### [EXERCISE INSTRUCTIONS]
Nothing should change. Output the data exactly.

###

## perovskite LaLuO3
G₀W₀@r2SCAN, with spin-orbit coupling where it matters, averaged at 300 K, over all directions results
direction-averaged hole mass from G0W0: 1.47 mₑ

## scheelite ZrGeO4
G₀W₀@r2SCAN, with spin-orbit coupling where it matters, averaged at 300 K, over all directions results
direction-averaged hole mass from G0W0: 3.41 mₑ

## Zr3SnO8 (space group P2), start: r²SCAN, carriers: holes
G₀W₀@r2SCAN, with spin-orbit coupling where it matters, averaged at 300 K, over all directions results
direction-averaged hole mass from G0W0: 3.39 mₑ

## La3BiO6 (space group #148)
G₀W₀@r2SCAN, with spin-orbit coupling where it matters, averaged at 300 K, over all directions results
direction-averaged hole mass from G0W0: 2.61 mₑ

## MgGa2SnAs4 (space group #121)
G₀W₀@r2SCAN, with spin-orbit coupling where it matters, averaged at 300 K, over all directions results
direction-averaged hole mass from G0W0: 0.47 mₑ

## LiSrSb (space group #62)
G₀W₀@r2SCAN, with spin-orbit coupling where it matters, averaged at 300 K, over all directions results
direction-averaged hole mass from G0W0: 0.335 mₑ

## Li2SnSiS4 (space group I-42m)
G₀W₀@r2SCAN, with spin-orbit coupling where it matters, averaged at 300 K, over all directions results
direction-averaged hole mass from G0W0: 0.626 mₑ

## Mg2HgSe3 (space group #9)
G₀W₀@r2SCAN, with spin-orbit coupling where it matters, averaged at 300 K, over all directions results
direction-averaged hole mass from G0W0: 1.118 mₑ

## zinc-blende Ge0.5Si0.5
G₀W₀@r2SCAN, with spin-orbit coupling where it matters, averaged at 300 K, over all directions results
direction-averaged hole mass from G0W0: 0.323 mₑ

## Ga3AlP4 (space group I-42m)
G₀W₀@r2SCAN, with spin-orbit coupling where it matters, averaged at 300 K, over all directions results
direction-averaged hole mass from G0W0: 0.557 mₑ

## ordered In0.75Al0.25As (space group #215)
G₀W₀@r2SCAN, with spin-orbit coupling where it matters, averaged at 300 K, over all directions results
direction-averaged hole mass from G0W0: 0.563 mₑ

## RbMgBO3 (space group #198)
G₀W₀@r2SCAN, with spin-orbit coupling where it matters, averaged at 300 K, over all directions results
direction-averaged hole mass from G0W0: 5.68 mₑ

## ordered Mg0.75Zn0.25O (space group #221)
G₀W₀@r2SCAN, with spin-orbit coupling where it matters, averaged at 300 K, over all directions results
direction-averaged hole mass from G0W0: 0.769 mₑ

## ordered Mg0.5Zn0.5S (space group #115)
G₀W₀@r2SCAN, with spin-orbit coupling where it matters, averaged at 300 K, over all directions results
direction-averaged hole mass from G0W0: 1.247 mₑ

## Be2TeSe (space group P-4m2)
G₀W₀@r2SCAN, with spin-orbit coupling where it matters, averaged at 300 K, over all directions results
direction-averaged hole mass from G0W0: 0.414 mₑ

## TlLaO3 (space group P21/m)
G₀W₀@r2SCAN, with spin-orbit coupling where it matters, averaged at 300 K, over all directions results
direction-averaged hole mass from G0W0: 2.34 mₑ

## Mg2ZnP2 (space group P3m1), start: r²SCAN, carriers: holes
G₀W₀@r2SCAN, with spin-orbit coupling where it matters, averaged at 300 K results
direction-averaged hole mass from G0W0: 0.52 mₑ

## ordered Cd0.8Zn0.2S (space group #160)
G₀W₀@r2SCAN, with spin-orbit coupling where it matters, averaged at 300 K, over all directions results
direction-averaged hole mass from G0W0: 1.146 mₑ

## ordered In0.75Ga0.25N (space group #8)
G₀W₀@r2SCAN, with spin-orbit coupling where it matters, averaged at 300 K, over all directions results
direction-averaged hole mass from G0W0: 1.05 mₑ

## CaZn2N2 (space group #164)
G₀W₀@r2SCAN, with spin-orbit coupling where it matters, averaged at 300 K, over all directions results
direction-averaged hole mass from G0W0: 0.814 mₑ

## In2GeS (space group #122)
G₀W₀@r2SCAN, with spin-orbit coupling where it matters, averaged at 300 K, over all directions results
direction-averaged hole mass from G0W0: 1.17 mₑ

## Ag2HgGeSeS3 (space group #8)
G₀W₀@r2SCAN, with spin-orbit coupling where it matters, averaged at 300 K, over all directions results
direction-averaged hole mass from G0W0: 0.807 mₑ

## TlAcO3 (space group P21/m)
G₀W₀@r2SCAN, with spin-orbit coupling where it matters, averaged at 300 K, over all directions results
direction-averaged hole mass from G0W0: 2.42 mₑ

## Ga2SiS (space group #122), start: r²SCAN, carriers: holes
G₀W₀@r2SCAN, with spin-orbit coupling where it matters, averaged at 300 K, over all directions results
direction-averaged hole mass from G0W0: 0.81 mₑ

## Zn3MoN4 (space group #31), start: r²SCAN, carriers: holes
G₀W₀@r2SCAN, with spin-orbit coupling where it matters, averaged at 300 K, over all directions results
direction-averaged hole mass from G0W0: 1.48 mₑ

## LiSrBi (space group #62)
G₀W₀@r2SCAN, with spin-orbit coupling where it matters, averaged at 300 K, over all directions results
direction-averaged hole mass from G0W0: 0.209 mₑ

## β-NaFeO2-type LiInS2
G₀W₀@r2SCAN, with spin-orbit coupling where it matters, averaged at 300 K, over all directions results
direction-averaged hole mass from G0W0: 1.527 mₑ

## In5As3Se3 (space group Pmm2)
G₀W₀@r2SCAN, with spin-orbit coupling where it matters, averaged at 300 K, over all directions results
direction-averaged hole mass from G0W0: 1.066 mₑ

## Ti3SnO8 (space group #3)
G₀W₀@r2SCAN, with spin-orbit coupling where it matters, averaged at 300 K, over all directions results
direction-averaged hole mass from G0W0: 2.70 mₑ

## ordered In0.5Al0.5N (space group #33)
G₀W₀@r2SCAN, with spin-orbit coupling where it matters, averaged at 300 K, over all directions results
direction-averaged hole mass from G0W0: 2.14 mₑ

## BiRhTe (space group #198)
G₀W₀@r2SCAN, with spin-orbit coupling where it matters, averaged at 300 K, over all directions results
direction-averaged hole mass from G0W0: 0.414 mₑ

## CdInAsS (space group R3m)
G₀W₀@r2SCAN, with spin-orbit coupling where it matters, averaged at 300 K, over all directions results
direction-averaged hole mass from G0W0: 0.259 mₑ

###

### [WRITTEN RESPONSE]
## perovskite LaLuO3
G₀W₀@r2SCAN, with spin-orbit coupling where it matters, averaged at 300 K, over all directions results
direction-averaged hole mass from G0W0: 1.47 mₑ

## scheelite ZrGeO4
G₀W₀@r2SCAN, with spin-orbit coupling where it matters, averaged at 300 K, over all directions results
direction-averaged hole mass from G0W0: 3.41 mₑ

## Zr3SnO8 (space group P2), start: r²SCAN, carriers: holes
G₀W₀@r2SCAN, with spin-orbit coupling where it matters, averaged at 300 K, over all directions results
direction-averaged hole mass from G0W0: 3.39 mₑ

## La3BiO6 (space group #148)
G₀W₀@r2SCAN, with spin-orbit coupling where it matters, averaged at 300 K, over all directions results
direction-averaged hole mass from G0W0: 2.61 mₑ

## MgGa2SnAs4 (space group #121)
G₀W₀@r2SCAN, with spin-orbit coupling where it matters, averaged at 300 K, over all directions results
direction-averaged hole mass from G0W0: 0.47 mₑ

## LiSrSb (space group #62)
G₀W₀@r2SCAN, with spin-orbit coupling where it matters, averaged at 300 K, over all directions results
direction-averaged hole mass from G0W0: 0.335 mₑ

## Li2SnSiS4 (space group I-42m)
G₀W₀@r2SCAN, with spin-orbit coupling where it matters, averaged at 300 K, over all directions results
direction-averaged hole mass from G0W0: 0.626 mₑ

## Mg2HgSe3 (space group #9)
G₀W₀@r2SCAN, with spin-orbit coupling where it matters, averaged at 300 K, over all directions results
direction-averaged hole mass from G0W0: 1.118 mₑ

## zinc-blende Ge0.5Si0.5
G₀W₀@r2SCAN, with spin-orbit coupling where it matters, averaged at 300 K, over all directions results
direction-averaged hole mass from G0W0: 0.323 mₑ

## Ga3AlP4 (space group I-42m)
G₀W₀@r2SCAN, with spin-orbit coupling where it matters, averaged at 300 K, over all directions results
direction-averaged hole mass from G0W0: 0.557 mₑ

## ordered In0.75Al0.25As (space group #215)
G₀W₀@r2SCAN, with spin-orbit coupling where it matters, averaged at 300 K, over all directions results
direction-averaged hole mass from G0W0: 0.563 mₑ

## RbMgBO3 (space group #198)
G₀W₀@r2SCAN, with spin-orbit coupling where it matters, averaged at 300 K, over all directions results
direction-averaged hole mass from G0W0: 5.68 mₑ

## ordered Mg0.75Zn0.25O (space group #221)
G₀W₀@r2SCAN, with spin-orbit coupling where it matters, averaged at 300 K, over all directions results
direction-averaged hole mass from G0W0: 0.769 mₑ

## ordered Mg0.5Zn0.5S (space group #115)
G₀W₀@r2SCAN, with spin-orbit coupling where it matters, averaged at 300 K, over all directions results
direction-averaged hole mass from G0W0: 1.247 mₑ

## Be2TeSe (space group P-4m2)
G₀W₀@r2SCAN, with spin-orbit coupling where it matters, averaged at 300 K, over all directions results
direction-averaged hole mass from G0W0: 0.414 mₑ

## TlLaO3 (space group P21/m)
G₀W₀@r2SCAN, with spin-orbit coupling where it matters, averaged at 300 K, over all directions results
direction-averaged hole mass from G0W0: 2.34 mₑ

## Mg2ZnP2 (space group P3m1), start: r²SCAN, carriers: holes
G₀W₀@r2SCAN, with spin-orbit coupling where it matters, averaged at 300 K results
direction-averaged hole mass from G0W0: 0.52 mₑ

## ordered Cd0.8Zn0.2S (space group #160)
G₀W₀@r2SCAN, with spin-orbit coupling where it matters, averaged at 300 K, over all directions results
direction-averaged hole mass from G0W0: 1.146 mₑ

## ordered In0.75Ga0.25N (space group #8)
G₀W₀@r2SCAN, with spin-orbit coupling where it matters, averaged at 300 K, over all directions results
direction-averaged hole mass from G0W0: 1.05 mₑ

## CaZn2N2 (space group #164)
G₀W₀@r2SCAN, with spin-orbit coupling where it matters, averaged at 300 K, over all directions results
direction-averaged hole mass from G0W0: 0.814 mₑ

## In2GeS (space group #122)
G₀W₀@r2SCAN, with spin-orbit coupling where it matters, averaged at 300 K, over all directions results
direction-averaged hole mass from G0W0: 1.17 mₑ

## Ag2HgGeSeS3 (space group #8)
G₀W₀@r2SCAN, with spin-orbit coupling where it matters, averaged at 300 K, over all directions results
direction-averaged hole mass from G0W0: 0.807 mₑ

## TlAcO3 (space group P21/m)
G₀W₀@r2SCAN, with spin-orbit coupling where it matters, averaged at 300 K, over all directions results
direction-averaged hole mass from G0W0: 2.42 mₑ

## Ga2SiS (space group #122), start: r²SCAN, carriers: holes
G₀W₀@r2SCAN, with spin-orbit coupling where it matters, averaged at 300 K, over all directions results
direction-averaged hole mass from G0W0: 0.81 mₑ

## Zn3MoN4 (space group #31), start: r²SCAN, carriers: holes
G₀W₀@r2SCAN, with spin-orbit coupling where it matters, averaged at 300 K, over all directions results
direction-averaged hole mass from G0W0: 1.48 mₑ

## LiSrBi (space group #62)
G₀W₀@r2SCAN, with spin-orbit coupling where it matters, averaged at 300 K, over all directions results
direction-averaged hole mass from G0W0: 0.209 mₑ

## β-NaFeO2-type LiInS2
G₀W₀@r2SCAN, with spin-orbit coupling where it matters, averaged at 300 K, over all directions results
direction-averaged hole mass from G0W0: 1.527 mₑ

## In5As3Se3 (space group Pmm2)
G₀W₀@r2SCAN, with spin-orbit coupling where it matters, averaged at 300 K, over all directions results
direction-averaged hole mass from G0W0: 1.066 mₑ

## Ti3SnO8 (space group #3)
G₀W₀@r2SCAN, with spin-orbit coupling where it matters, averaged at 300 K, over all directions results
direction-averaged hole mass from G0W0: 2.70 mₑ

## ordered In0.5Al0.5N (space group #33)
G₀W₀@r2SCAN, with spin-orbit coupling where it matters, averaged at 300 K, over all directions results
direction-averaged hole mass from G0W0: 2.14 mₑ

## BiRhTe (space group #198)
G₀W₀@r2SCAN, with spin-orbit coupling where it matters, averaged at 300 K, over all directions results
direction-averaged hole mass from G0W0: 0.414 mₑ

## CdInAsS (space group R3m)
G₀W₀@r2SCAN, with spin-orbit coupling where it matters, averaged at 300 K, over all directions results
direction-averaged hole mass from G0W0: 0.259 mₑ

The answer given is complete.